TASK TO COMPLETE :: Transcribe the data that follows. Match it character for character.

START DATA EXCERPT

RuAl (Pm-3m), Ar migration by the interstitial mechanism, at the highest saddle for diffusion in three dimensions, Ar next to 2 Al and 4 Ru | r²SCAN | minimum Ar-Al distance 2.18 Å | minimum Ar-Ru distance 2.23 Å | separation of the argon atom from the closest ideal Ar-neighboring aluminum lattice site 1.52 Å | jump length λ of the argon atom 0.94 Å
amorphous InGaZnO4, Ga atom (with a share of the trapped electrons; neighbours O at 1.85, 1.88 and 1.90 Å; nearest metal In at 2.62 Å; 1.63 Å from the defect) at an O vacancy (charge 0; the missing O was bonded to 1 In, 1 Ga and 1 Zn; nearest metals In at 1.6 Å, Ga at 1.6 Å, Zn at 2.7 Å, Zn at 3.1 Å and Ga at 3.4 Å) | LAK on r²SCAN geometries (remark: such values missed their lab check; a learned potential made the glass; the sign means little, as η is near 1) | nuclear quadrupole coupling constant C_Q of ⁷¹Ga 13.7 MHz | asymmetry parameter η of the electric field gradient tensor 0.93
clean Ge(001)-2×1, reaction GaCl3(g) → GaCl2* + Cl* (dissociative adsorption; the two halves go to opposite ends of two neighbouring dimers) at whichever two nearby dimer atoms give the lowest path (bare Ge and bare Ge), 2.56 nm² cell | HSE06-D3(BJ)//r²SCAN+rVV10 (remark: not checked against measurements) | adsorption energy of the reactant before it reacts (negative values mean binding) -2.32 eV | reaction energy at the most stable site found, from separated reactants to product -1.94 eV
monoclinic HfO2 (P21/c, no. 14), molybdenum at an interstitial site (Mo(i)), ground-state structure at each charge state q | HSE (remark: the supercell may bias an open shell's anisotropy; not checked against measurements) | strain derivative of the defect formation energy, dE_f/dε, for biaxial tension in the (001) plane, q = +1, E_F at the VBM -77 meV/% | strain sensitivity of the charged-state formation energy at the VBM, q = +1, uniaxial tensile stress along [100], signed per unit tensile strain -73 meV/%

END DATA EXCERPT

FINISHED EXERCISE ::
RuAl (Pm-3m), Ar migration by the interstitial mechanism, at the highest saddle for diffusion in three dimensions, Ar next to 2 Al and 4 Ru | r²SCAN | minimum Ar-Al distance 2.18 Å | minimum Ar-Ru distance 2.23 Å | separation of the argon atom from the closest ideal Ar-neighboring aluminum lattice site 1.52 Å | jump length λ of the argon atom 0.94 Å
amorphous InGaZnO4, Ga atom (with a share of the trapped electrons; neighbours O at 1.85, 1.88 and 1.90 Å; nearest metal In at 2.62 Å; 1.63 Å from the defect) at an O vacancy (charge 0; the missing O was bonded to 1 In, 1 Ga and 1 Zn; nearest metals In at 1.6 Å, Ga at 1.6 Å, Zn at 2.7 Å, Zn at 3.1 Å and Ga at 3.4 Å) | LAK on r²SCAN geometries (remark: such values missed their lab check; a learned potential made the glass; the sign means little, as η is near 1) | nuclear quadrupole coupling constant C_Q of ⁷¹Ga 13.7 MHz | asymmetry parameter η of the electric field gradient tensor 0.93
clean Ge(001)-2×1, reaction GaCl3(g) → GaCl2* + Cl* (dissociative adsorption; the two halves go to opposite ends of two neighbouring dimers) at whichever two nearby dimer atoms give the lowest path (bare Ge and bare Ge), 2.56 nm² cell | HSE06-D3(BJ)//r²SCAN+rVV10 (remark: not checked against measurements) | adsorption energy of the reactant before it reacts (negative values mean binding) -2.32 eV | reaction energy at the most stable site found, from separated reactants to product -1.94 eV
monoclinic HfO2 (P21/c, no. 14), molybdenum at an interstitial site (Mo(i)), ground-state structure at each charge state q | HSE (remark: the supercell may bias an open shell's anisotropy; not checked against measurements) | strain derivative of the defect formation energy, dE_f/dε, for biaxial tension in the (001) plane, q = +1, E_F at the VBM -77 meV/% | strain sensitivity of the charged-state formation energy at the VBM, q = +1, uniaxial tensile stress along [100], signed per unit tensile strain -73 meV/%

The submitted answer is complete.